• [Problem statement]: Using the records below, count the lines containing "that" and give only the total.

• [Data]:
Calculated properties

We ran PW91 on a freestanding sheet of cadmium(II) iodide and found that its ionization potential is 6.5 eV.
We ran DFT-r2SCAN on a freestanding sheet of Sc2Se2Te (+2.4% biaxial strain in its plane) and found that its ionization potential is 6.2 eV.
We ran DFT-r2SCAN on a freestanding sheet of WSSe (+4% uniaxial strain along a shortest lattice vector) and found that its ionization potential is 5.5 eV.
We ran DFT-PBEsol on a sheet of Mo2SeS3 (+1.6% uniaxial strain along a shortest lattice vector, other dimensions held) and found that its ionization potential is 5.8 eV.
When a freestanding sheet of Zr2SnPtSe8 is calculated with HSE06@PBE, the ionization potential is 5.8 eV.
We ran HSE06@PBE on a sheet of CaSn3O4 (+1% biaxial strain in its plane) (remark: doubtful) and found that its ionization potential is 5.7 eV.
When a freestanding sheet of HfTiN2Cl2 is calculated with DFT-PBEsol (remark: doubtful), the ionization potential is 6.9 eV.
When a freestanding sheet of Sb2SeTe2 (+1.5% uniaxial strain along a shortest lattice vector, other dimensions held) is calculated with WC (remark: doubtful), the ionization potential is 4.9 eV.
We ran HSEsol on a freestanding sheet of Sn4S5Se3 (+1% uniaxial strain in its plane, at right angles to a shortest lattice vector, other dimensions held) (remark: doubtful) and found that its ionization potential is 6.7 eV.
When a sheet of P2Se3 (-1% uniaxial strain in its plane, at right angles to a shortest lattice vector) is calculated with DFT-PBEsol, the ionization potential is 5.4 eV.
When a freestanding sheet of MoSeTe (+3% uniaxial strain along a shortest lattice vector, other dimensions held) is calculated with LAK (remark: doubtful), the ionization potential is 4.8 eV.
When a freestanding sheet of tin(IV) sulfide (+3% biaxial strain in its plane) is calculated with PW91, the ionization potential is 7.0 eV.
We ran DFT-PBE on a freestanding sheet of Sn2SSe (on the lattice of Ge2SSe) and found that its ionization potential is 4.2 eV.
When a freestanding sheet of AsSbSTe2 (+1.5% biaxial strain in its plane) is calculated with PBE+D3(BJ) (remark: doubtful), the ionization potential is 6.0 eV.
When a freestanding sheet of hafnium dioxide (-1.2% biaxial strain in its plane) is calculated with DFT-PBEsol, the ionization potential is 8.1 eV.
When a freestanding sheet of Sb2SSeI2 (+3% biaxial strain in its plane) is calculated with PBE+D3(BJ), the ionization potential is 6.1 eV.
We ran DFT-HSE06 on a sheet of Sc4S3Se3 and found that its ionization potential is 7.1 eV.
When a sheet of ZrMo2O8 (+0.5% biaxial strain in its plane) is calculated with LAK, the ionization potential is 9.2 eV.
When a sheet of NiCl2 is calculated with revPBE, the ionization potential is 6.6 eV.
When a sheet of WMoSe4 is calculated with DFT (LDA), the ionization potential is 5.5 eV.
When a freestanding sheet of antimony(III) sulfide (+1.2% uniaxial strain along a shortest lattice vector) is calculated with DFT (LDA), the ionization potential is 5.8 eV.
When a freestanding sheet of Pt4S4Te3Se is calculated with DFT-PBE (remark: doubtful), the ionization potential is 4.9 eV.
When a freestanding sheet of cobalt dichloride (+1% uniaxial strain along a shortest lattice vector) is calculated with WC, the ionization potential is 6.2 eV.
When a freestanding sheet of gallium(II) sulfide is calculated with PBE+D3, the ionization potential is 6.3 eV.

• [Reply]: 8